[Task]
Copy exactly the lines of the material below that run from the one containing "tetragonal Sn₂C &" through the one containing "orthorhombic CoBr₂ &". Copy no other lines.
++++++
Compound	Case	Theory	Remark	Isotropic ¹³C hyperfine coupling constant [MHz]	Anisotropic ¹³C HFC A_aniso (A∥ = A_iso + 2A_aniso) [MHz]	Spin-up minus spin-down electron count in the atom's Voronoi cell [electrons]
4H-silicon carbide	complex of the Si vacancy and an O interstitial, 4H polytype, charge +1, spin 1/2, on the hexagonal site of Si, about Cs symmetry, nucleus: C with 4 Si at 1.88 to 1.89 Å, 2.89 Å from the atom with the most spin	DD-PBE0 on HSE06 geometries	a lower, rearranged state exists	14.6	4.50	0.041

Simulation summary

With HISS, we obtain for Rb₄AuI₂Cl [P2/m, #10] (on the lattice of Cs4AuI2Cl) a computed Eg (direct) of 3.864 eV.

Calculations on ScTaO4 [I-4m2] (-2.25% uniaxial strain along [001]) with HSE06 yield a computed Eg (direct) of 3.975 eV.

Calculations on MgZrN2 [R-3m] (+2% biaxial strain in the (0001) plane) with GW (G0W0@r2SCAN) yield a computed Eg (direct) of 3.000 eV.

With HSE06+D3(BJ), we obtain for NSe [C2/c, #15] (at 2 GPa) a computed Eg (direct) of 2.733 eV.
{"formula": "HfZr2Zn3", "sg": "P4/mmm", "xc": "r²SCAN", "formation energy [eV per atom]": -0.30}
{"formula": "Hf1 N1 Zr2", "sg": "C2", "case": "ε_[100] = -0.5%, uniaxial", "xc": "GGA-PBEsol", "volume [Å³ per atom]": 17.5}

According to a collision-limit estimate on CCSD(T)//PBE0-D3(BJ), the gas-phase reaction CdMe2 → CdMe + Me (remark: not checked against measurements) has a log10 of an upper bound on the high-pressure rate constant in s⁻¹ (200 °C) of -11.0, a log10 of an upper bound on the high-pressure rate constant in s⁻¹ (300 °C) of -5.9 and a log10 of an upper bound on the high-pressure rate constant in s⁻¹ (400 °C) of -2.3.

DFT results

formula & symmetry & theory & volume per atom [Å3/atom] \\
\hline
tetragonal Sn₂C & I4₁/amd & r2SCAN meta-GGA & 21.8 \\
rhombohedral Zr₃ScO₃N₃ & R3̄ & r2SCAN meta-GGA & 12.8 \\
monoclinic GaAu₃ZnSe₄ & Pm & r²SCAN+rVV10 & 22.3 \\
monoclinic HfLaSbO₅ & P2₁/c & r²SCAN+rVV10 & 14.2 \\
monoclinic Si₂S₅ & C2/c & r²SCAN+rVV10 & 26.0 \\
monoclinic Pb₂Os₅Na₃ & P2₁/c & r2SCAN meta-GGA & 22.3 \\
orthorhombic CoBr₂ & Pna2₁ & HSE06 hybrid DFT & 33.0 \\
tetragonal Ca₄SrSi₂ & P4/nmm & r2SCAN meta-GGA & 32.7 \\
orthorhombic Mo₂Sc₃LuN₆ & C222 & r2SCAN meta-GGA & 11.1 \\
triclinic InCuBi₂O₆ & P1̄ & r²SCAN+rVV10 & 13.4 \\
rhombohedral Be₅CaP₄ & R3m & r2SCAN meta-GGA & 14.7 \\
orthorhombic CuInO₅As & Pnnm & r²SCAN+rVV10 & 13.9 \\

crystal & case & theory & remark & C_Q(¹¹⁵In) [MHz] \\
\hline
a-InGaZnO₄ cooled at a rate of 270 × 10¹² K/s & In atom (bonded to 6 O; 2.68 Å from the defect) at interstitial H (charge +1; as a hydroxyl; nearest metals In at 2.6 Å, In at 2.7 Å, In at 2.8 Å, Ga at 2.8 Å and Zn at 2.9 Å) & LAK on r²SCAN geometries & such values missed their lab check, which had only other elements; a learned potential made the glass; includes a lasting rearrangement of the glass & 199 \\
amorphous In-Ga-Zn-O (In:Ga:Zn = 3:1:1) & In atom (bonded to 6 O; 3.94 Å from the defect) at interstitial H (charge -1; as a hydroxyl; nearest metals Ga at 2.4 Å, Zn at 2.7 Å, Ga at 2.8 Å, Zn at 2.8 Å and Zn at 3.0 Å) & LAK on r²SCAN geometries & such values missed their lab check, which had only other elements; a learned potential made the glass; it may ionize in a larger cell; metals trap two of the electrons, and in HSE06 such forms are almost never as stable as charge +1; includes a lasting rearrangement of the glass & 122 \\
amorphous In-Ga-Zn-O (In:Ga:Zn = 2:1:1) & In atom (bonded to 6 O; 2.87 Å from the defect) at interstitial H (charge +1; as a hydroxyl; nearest metals In at 2.6 Å, Ga at 2.6 Å, In at 2.6 Å, Ga at 2.6 Å and In at 2.9 Å) & LAK on r²SCAN geometries & such values missed their lab check, which had only other elements; a learned potential made the glass; includes a lasting rearrangement of the glass & -154 \\
amorphous In-Ga-Zn oxide (In:Ga:Zn = 3:1:2) & In atom (bonded to 6 O at 2.08 to 2.60 Å), defect-free, quenched sample 4 & LAK on r²SCAN geometries & such values missed their lab check, which had only other elements; a learned potential made the glass & 216 \\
++++++
[Answer for the task]
tetragonal Sn₂C & I4₁/amd & r2SCAN meta-GGA & 21.8 \\
rhombohedral Zr₃ScO₃N₃ & R3̄ & r2SCAN meta-GGA & 12.8 \\
monoclinic GaAu₃ZnSe₄ & Pm & r²SCAN+rVV10 & 22.3 \\
monoclinic HfLaSbO₅ & P2₁/c & r²SCAN+rVV10 & 14.2 \\
monoclinic Si₂S₅ & C2/c & r²SCAN+rVV10 & 26.0 \\
monoclinic Pb₂Os₅Na₃ & P2₁/c & r2SCAN meta-GGA & 22.3 \\
orthorhombic CoBr₂ & Pna2₁ & HSE06 hybrid DFT & 33.0 \\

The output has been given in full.